_Problem statement_. Within the material below, transcribe exactly the lines from the one holding "Si0.91Sn0.09 = 0.9, 509, -0.01" through the one holding "8. SrMgSi2O6 (010)", keeping both ends and skipping the rest.

>>>

Estimates from a network trained on simulations for known or invented materials (not simulated directly):

K3TaTe4 (space group Pmn21), at 300 K by ML-r2SCAN+rVV10 => 50% thermal conductivity accumulation frequency 18.2 cm⁻¹
Ba3Eu4O12 (space group C2/m), 300 K by ML-r²SCAN => 50% thermal conductivity accumulation frequency 53.1 cm⁻¹
Ac2(CN2)O2 (space group C2/m), 300 K by ML-r²SCAN => 50% thermal conductivity accumulation frequency 52.6 cm⁻¹
Na4CdO3 (space group Cc), 300 K by ML-r²SCAN => 50% thermal conductivity accumulation frequency 46.9 cm⁻¹
AcZnSbS (space group R-3m), at 300 K by ML-r2SCAN+rVV10 => 50% thermal conductivity accumulation frequency 35.8 cm⁻¹
Sc3GaH4Se4O20 (space group Pm-3m), 300 K by ML-r²SCAN => 50% thermal conductivity accumulation frequency 50.7 cm⁻¹
ScSeF (space group P4/mmm), 300 K by ML-r²SCAN => 50% thermal conductivity accumulation frequency 93 cm⁻¹
SrMnAs2O7 (space group C2/c), 300 K by ML-r2SCAN+U => 50% thermal conductivity accumulation frequency 52.2 cm⁻¹
Y2ZrS5 (space group Pnma), 300 K by ML-r²SCAN => 50% thermal conductivity accumulation frequency 55.1 cm⁻¹
Cu2ZnGeTe2Se2 (space group C2), 300 K by ML-r²SCAN => 50% thermal conductivity accumulation frequency 32.6 cm⁻¹
CaCu2SnS4 (space group P3121), at 300 K by ML-r²SCAN => 50% thermal conductivity accumulation frequency 33.0 cm⁻¹
CsAuSe (space group Cmcm), 300 K by ML-r2SCAN+rVV10 => 50% thermal conductivity accumulation frequency 27.2 cm⁻¹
Estimates, from a fitted model

# ML-estimated heat of formation [eV/atom]; ML-estimated bulk modulus [GPa]; ML-estimated thermal conductivity k [W/m·K]; ML-estimated highest zone-centre phonon frequency [cm⁻¹]
Bi4Hf3Ir4, -0.57 153 3.36 192
K3Mn5Ga3Te11, -0.67 20.1 1.20 229
Nb6.81Rh6.19, -0.40 229 40.5 230
CuRuF6, -1.87 25.0 2.77 583
hexagonal erbium disilicide, -0.55 96 27.5 407
Pt2NiSi, -0.58 237 4.98 330
KRb2CeCl6, -2.44 17.8 0.83 253
Ho2TeO2, -3.27 91 4.19 491
NbZn5, -0.17 108 32.7 266
Nb2W [#139], -0.03 217 73 249
Bi0.6N0.4 [R-3m], 0.32 57 6.6 383
Sr3CeFe4O11, -2.58 137 3.58 689
AsF3 (arsenic trifluoride), -2.19 9.1 1.29 686
I2Zn11, -0.23 47.2 7.6 218
Zn(ClO3)2, -0.42 20.9 1.63 1100
Sm5Si3N9, -1.63 150 3.09 920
Values estimated by a neural network for possibly hypothetical materials

We ran ML-r2SCAN+U on Sr and W on each other's sites in Sr2CaW3F18 [C2/c] (charge: 0) and found that its energy to exchange two nearby atoms is 3.03 eV. We ran ML-r²SCAN on rhombohedral TmTiSi2AgPt5 [R-3m, no. 166] and found that its bulk modulus is 176 GPa. When tetragonal SrYNi4P4 [P4/mmm, no. 123] is calculated with ML-r²SCAN, the plasma frequency is 4.18 eV. When Sc vacancy in TlScO2 [Pmmn] is calculated with ML-r2SCAN with HSE06 band edges (remark: further charges may be stable), the transition level above valence band (0/-1) is 0.03 eV. We ran ML-HSE06 on rhombohedral CsIr(SeO4)2 [R-3, no. 148] and found that its energy of formation is -0.84 eV/atom. When O migration by the vacancy mechanism in SrMgRu2O8 [P-3m1] (charge: -2, path: the easiest) is calculated with ML-r2SCAN on a learned potential's paths, the migration barrier is 0.56 eV. When migration of the Zn interstitial in orthorhombic ZnSnN2 (zinc tin nitride) [Pna2_1, no. 33] (ion charge: 2, path: the easiest) is calculated with ML-r2SCAN on a learned potential's paths, the migration barrier is 0.54 eV. When an a-Hf0.7Sc0.3O1.85/GaN stack is calculated with ML-r2SCAN with hybrid band edges (remark: a learned potential made the glass; this method failed a lab check), the electron barrier is 1.83 eV.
crystal  symmetry  case  functional  remark  result
Co1 Dy1 Zn1 (011) surface  Imma, orthorhombic  -  an ML model of the study of adsorption in HSE06+D4 (starting from r²SCAN's structures)  -  chlorine adsorption energy E$_{ads}$ at the HSE06-D4 level -2.83 eV
Ag (111)/LaPO$_4$ (010)  -  -  ML-r²SCAN+rVV10  this method failed a lab check  ideal work of separation (W$_{sep}$) 0.49 J m-2
amorphous S59Sc41 oxynitride with 9% N  -  -  ML-r²SCAN  a learned potential made the glass  form. energy -2.60 eV atom⁻¹
Hf  P6$_3$/mmc, hexagonal  isolated Bi impurity  ML-r²SCAN  -  enthalpy of solution from the pure element -0.21 eV
Co3(PO4)2·8H2O  C2/m  -  ML-r²SCAN+U  -  m$_e$* 29 m0
Bi2Se2S  R3m  Al on Bi's site  ML-r²SCAN+rVV10 with HSE06 band edges  further charges may be stable  E(-1/0) - E$_{VBM}$ 1.40 eV
amorphous C75Ba16H9 at 2.261 g/cm³  -  -  ML-r²SCAN+rVV10  a learned potential made the glass  energy of formation from the elements -0.06 eV atom⁻¹
CaZnSiO4  Pnma  (100) surface  ML-r²SCAN  -  IP 4.60 eV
# Surrogate-model predictions (not simulated directly)

Crystal, Space group, System, Theory, Remark, Result
Nb2CS2–1L GeS interface, -, -, ML-r²SCAN+rVV10, -, unrelaxed interfacial cleavage energy 0.35 J m⁻²
rhombohedral potassium hafnium zirconium carbide (KHf4Zr2C7), "R-3m, no. 166", -, ML-r2SCAN, -, ΔE_f -0.67 eV atom⁻¹
RuAl (110)–1L PtTe2 interface, -, -, ML-r²SCAN+rVV10, -, unrelaxed interfacial cleavage energy 1.86 J m⁻²
tetragonal yttrium molybdenum nitride (YMoN), "P4/nmm, no. 129", "neutral N vacancy, N-rich limit", ML-r2SCAN, -, ΔE_f 3.82 eV
La4Ga2Ag6Te2I11, P42/mnm, -, ML-HSE06, -, estimated energy band gap 0.04 eV
a-Ca46Zr39Mo15 (at.%), -, -, ML-r2SCAN, a learned potential made the glass; the modulus is about 15% above a fully relaxed glass's, Young's modulus 29.6 GPa
cubic IrSn3 intermetallic, "Pm-3m, no. 221", -, ML-r²SCAN+rVV10, -, G 32.5 GPa
monoclinic ScHf3(CN2)3N3, "P21, no. 4", -, ML-r²SCAN+rVV10, -, ΔE_f -1.15 eV atom⁻¹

A fitted model's guesses for materials that may not exist:

With ML-hybrid DFT (HSE06), we obtain for P on Ga's site in GaInP2 [I-42d] (remark: further charges may be stable) a (+1/0) thermodynamic transition level above the valence band edge of 1.2 eV. With ML-r²SCAN+rVV10, we obtain for a-Ta0.35Zr0.36La0.29O2.03 (remark: a learned potential made the glass) a modulus of elasticity of 103 GPa. With ML-r²SCAN+rVV10, we obtain for a-ZrYAlOxNy (Zr:Y:Al = 80:13:7, O:N = 36:64) (remark: a learned potential made the glass) a mass density ρm of 5.4 g/cc. Calculations on Mg6Pt3Ga [P21/m, #11] with ML-DFT (r2SCAN) yield an E_f of -0.6 eV/atom. Calculations on the (100) surface of Mg8Ni3Cu2O13 [P-1] with ML-r²SCAN+U yield an ionization potential of 4.8 eV. Calculations on the Al7WSi16(114) surface [I4/mmm, #139] with ML-RPBE yield a CO adsorption energy using the revised PBE functional of Hammer, Hansen and Nørskov of -1.2 eV. Calculations on Si (111) covered by EuSi2, with In segregated at the interface with ML-r²SCAN with HSE06 band edges (remark: this method failed a lab check) yield an electron Schottky barrier of 0.6 eV. With ML-r²SCAN+rVV10, we obtain for monolayer GaTe on Sb(0001) an unrelaxed separation energy per unit area of 0.2 J/m^2.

Estimates, from a fitted model

Columns: ML-estimated band gap E_g [electron volts]; ML-estimated Debye temperature θ_D [kelvins]; ML-estimated formation enthalpy [eV per atom]
BaTbAgTe3 = 1.4, 175, -1.4
Li4Be(ReSe3)2 = 1.4, 206, -0.9
K8Zn15.63Cu2.37Sb28 = 0.58, 206, -0.27
BaAl2P2O8Cl2 = 7.1, 398, -3.0
NaBi2AsSe6 = 0.8, 167, -0.40
SrAl2B2S7 = 3.7, 314, -1.2
Zn5(Y7O13)2 = 5.0, 463, -3.4
cubic K2WI6 [Fm-3m, cubic] = 1.1, 104, -0.8
Co2N0.04B1.96O5 = 3.6, 545, -2.0
Ca2PCl0.7I0.3O4 = 6.2, 424, -3.1
Sc1.4Ga0.6SrSe4 = 1.8, 248, -1.8
Lu0.22Tb0.78VSe4 = 0.79, 210, -1.2
Si0.91Sn0.09 = 0.9, 509, -0.01
LiBrO3 = 5.7, 322, -0.74
Pb1.35Sn1.65O4 = 2.3, 275, -1.6
K4TeP2O8 = 4.2, 309, -2.3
Surrogate-model predictions for known or invented materials (not simulated directly)

1. zinc beryllium oxide (Zn5BeO6) (No. 12), (011) surface plane, from the bulk band edges: ML-r2SCAN+U CBM depth below vacuum 3.6 eV
2. YBiSSe (102) surface (No. 129), from the bulk band edges: ML-DFT-r2SCAN CBM depth below vacuum 3.8 eV
3. SrLaO2Br (130) surface (No. 63), from the bulk band edges: ML-DFT-HSE06 CBM depth below vacuum 0.5 eV
4. lithium lanthanum selenide (LiLaSe2) (No. 164), (10-11) surface plane, from the bulk band edges: ML-DFT-r2SCAN CBM depth below vacuum 3.2 eV
5. Cs2(WO2)2(SO4)3 (100) surface (No. 113), from the bulk band edges: ML-DFT-HSE06 CBM depth below vacuum 3.7 eV
6. calcium vanadium oxide (Ca2V2O7) (No. 2), (010) surface plane, from the bulk band edges: ML-DFT-HSE06 CBM depth below vacuum 3.6 eV
7. Zn2Sn3O8 (P4332), (100) surface, from the bulk band edges: ML-DFT-r2SCAN CBM depth below vacuum 4.7 eV
8. SrMgSi2O6 (010) surface (No. 15), from the bulk band edges: ML-DFT-HSE06 CBM depth below vacuum 1.4 eV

At the ML-r²SCAN level, the (100) surface plane of Na$_{2}$CdO$_{2}$ in P2$_{1}$/c shows a specific surface energy of 0.64 J m⁻².
According to ML-HSE06, LiTlCeBr$_{6}$ in P$\bar{3}$1c has an estimated band gap of 1.65 eV.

Formula; Method; Remark; Conduction band offset of the second layer with respect to the first layer [eV]
InxGa1−xAs (x = 0.5)/InxAl1−xAs (x = 0.875) interface, (110) orientation, at the in-plane lattice constant of InAs0.8125P0.1875; ML-HSE06 with spin–orbit coupling; this method failed a lab check; 0.21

ML-r2SCAN gives Mn2HgSiSe4 (space group No. 121) (temperature: 300 K) a median group velocity vg of the heat carriers of 1.34 km/s.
A fitted model's guesses for known or invented materials

compound & functional & remark & density [g cm⁻³] \\
\hline
amorphous Ga$_{0.33}$Ge$_{0.12}$Te$_{0.3}$S$_{0.25}$ & ML-r2SCAN+rVV10 & a learned potential made the glass & 4.67 \\
amorphous silicon zirconium oxynitride (Zr/(Si+Zr) = 0.37, N/(N+O) = 0.71) & ML-r2SCAN+rVV10 & a learned potential made the glass & 4.03 \\
amorphous Co58Al42 & ML-r2SCAN & a learned potential made the glass & 6.22 \\
amorphous Ta53Hf47 oxide & ML-r2SCAN+rVV10 & a learned potential made the glass & 8.46 \\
Formula; Space group; System; Method; Remark; Result
monolayer MoSSe (Se side down) on Cd(0001); -; -; ML-r2SCAN+rVV10; -; unrelaxed interfacial cleavage energy 0.46 J m⁻²
NaReH2Cl8; P-1; -; ML-r2SCAN+rVV10; -; hole eff. mass 5.8 mₑ
Pt27Cu5; Cmmm; -; ML-r2SCAN; -; heat of formation -0.07 eV atom⁻¹
Li8As2Se; Fmm2; -; ML-r2SCAN; -; ion-clamped dielectric constant (r²SCAN) 6.06
stack with a mixed oxide of tin (75%) and strontium (25%) between amorphous SiO2 and amorphous HfO2; -; -; ML-r2SCAN; "a learned potential made the glass; this method failed a lab check; the HfO2 is largely crystalline"; Vt shift -0.348 V
BaHf0.75Ti0.25O3/LaScO3 on Ba0.5Pb0.5Hf0.25Sn0.75O3(001); -; -; an ML model of a dielectric-dependent hybrid with spin–orbit coupling; this method failed a lab check; valence band step from LaScO3 to BaHf0.75Ti0.25O3 -0.13 eV
Ti3Al8VAu20; P2/m; -; ML-r2SCAN; -; predicted energy gap 0.00 eV
CdInPS; R3m; Bi-for-Cd substitution (BiCd); ML-HSE06; further charges may be stable; (0/+1) charge transition level above the VBM 1.56 eV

<<<

_Response for this exercise_.
Si0.91Sn0.09 = 0.9, 509, -0.01
LiBrO3 = 5.7, 322, -0.74
Pb1.35Sn1.65O4 = 2.3, 275, -1.6
K4TeP2O8 = 4.2, 309, -2.3
Surrogate-model predictions for known or invented materials (not simulated directly)

1. zinc beryllium oxide (Zn5BeO6) (No. 12), (011) surface plane, from the bulk band edges: ML-r2SCAN+U CBM depth below vacuum 3.6 eV
2. YBiSSe (102) surface (No. 129), from the bulk band edges: ML-DFT-r2SCAN CBM depth below vacuum 3.8 eV
3. SrLaO2Br (130) surface (No. 63), from the bulk band edges: ML-DFT-HSE06 CBM depth below vacuum 0.5 eV
4. lithium lanthanum selenide (LiLaSe2) (No. 164), (10-11) surface plane, from the bulk band edges: ML-DFT-r2SCAN CBM depth below vacuum 3.2 eV
5. Cs2(WO2)2(SO4)3 (100) surface (No. 113), from the bulk band edges: ML-DFT-HSE06 CBM depth below vacuum 3.7 eV
6. calcium vanadium oxide (Ca2V2O7) (No. 2), (010) surface plane, from the bulk band edges: ML-DFT-HSE06 CBM depth below vacuum 3.6 eV
7. Zn2Sn3O8 (P4332), (100) surface, from the bulk band edges: ML-DFT-r2SCAN CBM depth below vacuum 4.7 eV
8. SrMgSi2O6 (010) surface (No. 15), from the bulk band edges: ML-DFT-HSE06 CBM depth below vacuum 1.4 eV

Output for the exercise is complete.